> [Task statement]
Write out, word for word, only the lines from the one with "O -2.213 15.23 8.442" to the end of the data below.

Collected data:
_ _ _ _ _ _ _
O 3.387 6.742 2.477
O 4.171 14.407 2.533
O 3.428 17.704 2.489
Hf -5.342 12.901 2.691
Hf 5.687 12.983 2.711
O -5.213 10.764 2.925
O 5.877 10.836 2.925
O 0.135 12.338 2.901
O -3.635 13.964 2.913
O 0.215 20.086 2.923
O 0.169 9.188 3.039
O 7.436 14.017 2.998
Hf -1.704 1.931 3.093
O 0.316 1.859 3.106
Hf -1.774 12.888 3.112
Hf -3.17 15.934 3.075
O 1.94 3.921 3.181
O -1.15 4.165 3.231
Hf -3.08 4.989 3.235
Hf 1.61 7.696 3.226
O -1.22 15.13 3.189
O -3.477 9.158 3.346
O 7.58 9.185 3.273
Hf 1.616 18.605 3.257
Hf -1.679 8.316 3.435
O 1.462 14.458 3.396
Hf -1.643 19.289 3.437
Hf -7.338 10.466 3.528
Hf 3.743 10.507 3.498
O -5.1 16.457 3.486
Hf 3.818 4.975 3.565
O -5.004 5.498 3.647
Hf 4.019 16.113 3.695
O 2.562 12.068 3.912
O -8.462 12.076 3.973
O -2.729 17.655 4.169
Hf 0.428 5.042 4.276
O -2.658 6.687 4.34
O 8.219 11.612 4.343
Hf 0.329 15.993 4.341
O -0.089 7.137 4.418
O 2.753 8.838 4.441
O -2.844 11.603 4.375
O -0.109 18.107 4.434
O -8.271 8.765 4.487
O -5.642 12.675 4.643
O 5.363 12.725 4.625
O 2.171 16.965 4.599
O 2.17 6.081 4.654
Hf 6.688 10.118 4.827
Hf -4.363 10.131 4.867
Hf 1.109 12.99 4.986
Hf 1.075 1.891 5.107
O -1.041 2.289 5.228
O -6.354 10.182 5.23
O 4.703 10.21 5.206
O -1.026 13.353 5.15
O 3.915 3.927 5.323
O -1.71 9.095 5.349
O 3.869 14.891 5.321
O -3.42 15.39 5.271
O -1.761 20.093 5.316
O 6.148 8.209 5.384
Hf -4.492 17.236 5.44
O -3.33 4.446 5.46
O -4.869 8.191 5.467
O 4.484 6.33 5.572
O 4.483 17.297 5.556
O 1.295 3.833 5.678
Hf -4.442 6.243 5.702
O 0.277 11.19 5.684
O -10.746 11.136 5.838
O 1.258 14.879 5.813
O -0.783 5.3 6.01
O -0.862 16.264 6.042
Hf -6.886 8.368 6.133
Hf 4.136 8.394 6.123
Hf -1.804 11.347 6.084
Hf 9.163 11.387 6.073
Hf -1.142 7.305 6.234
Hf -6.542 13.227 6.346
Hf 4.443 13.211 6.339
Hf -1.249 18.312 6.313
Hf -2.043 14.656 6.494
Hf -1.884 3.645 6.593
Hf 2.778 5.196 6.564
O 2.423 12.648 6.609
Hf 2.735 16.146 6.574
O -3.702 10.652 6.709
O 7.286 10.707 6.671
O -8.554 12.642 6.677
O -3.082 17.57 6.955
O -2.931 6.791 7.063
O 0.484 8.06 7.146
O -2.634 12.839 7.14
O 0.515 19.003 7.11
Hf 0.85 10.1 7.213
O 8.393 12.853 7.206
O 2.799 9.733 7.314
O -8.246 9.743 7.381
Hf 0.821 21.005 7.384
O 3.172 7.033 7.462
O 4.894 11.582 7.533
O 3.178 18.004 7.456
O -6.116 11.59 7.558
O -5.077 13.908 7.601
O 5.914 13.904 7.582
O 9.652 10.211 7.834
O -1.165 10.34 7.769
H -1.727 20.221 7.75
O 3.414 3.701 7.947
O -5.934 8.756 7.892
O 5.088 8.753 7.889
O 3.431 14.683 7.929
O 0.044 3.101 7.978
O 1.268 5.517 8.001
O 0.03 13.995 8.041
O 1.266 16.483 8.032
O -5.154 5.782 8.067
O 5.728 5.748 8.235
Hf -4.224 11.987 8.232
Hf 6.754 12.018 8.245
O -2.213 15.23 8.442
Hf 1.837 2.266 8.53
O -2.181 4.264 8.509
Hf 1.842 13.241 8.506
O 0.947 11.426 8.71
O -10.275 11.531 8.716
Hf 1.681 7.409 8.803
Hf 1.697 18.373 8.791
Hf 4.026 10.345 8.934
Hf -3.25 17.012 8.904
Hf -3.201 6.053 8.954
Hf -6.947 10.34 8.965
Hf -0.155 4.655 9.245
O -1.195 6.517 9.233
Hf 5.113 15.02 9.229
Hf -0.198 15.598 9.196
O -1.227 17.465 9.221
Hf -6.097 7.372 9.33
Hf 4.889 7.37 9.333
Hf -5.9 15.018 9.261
_ _ _ _ _ _ _
> [Exercise answer]
O -2.213 15.23 8.442
Hf 1.837 2.266 8.53
O -2.181 4.264 8.509
Hf 1.842 13.241 8.506
O 0.947 11.426 8.71
O -10.275 11.531 8.716
Hf 1.681 7.409 8.803
Hf 1.697 18.373 8.791
Hf 4.026 10.345 8.934
Hf -3.25 17.012 8.904
Hf -3.201 6.053 8.954
Hf -6.947 10.34 8.965
Hf -0.155 4.655 9.245
O -1.195 6.517 9.233
Hf 5.113 15.02 9.229
Hf -0.198 15.598 9.196
O -1.227 17.465 9.221
Hf -6.097 7.372 9.33
Hf 4.889 7.37 9.333
Hf -5.9 15.018 9.261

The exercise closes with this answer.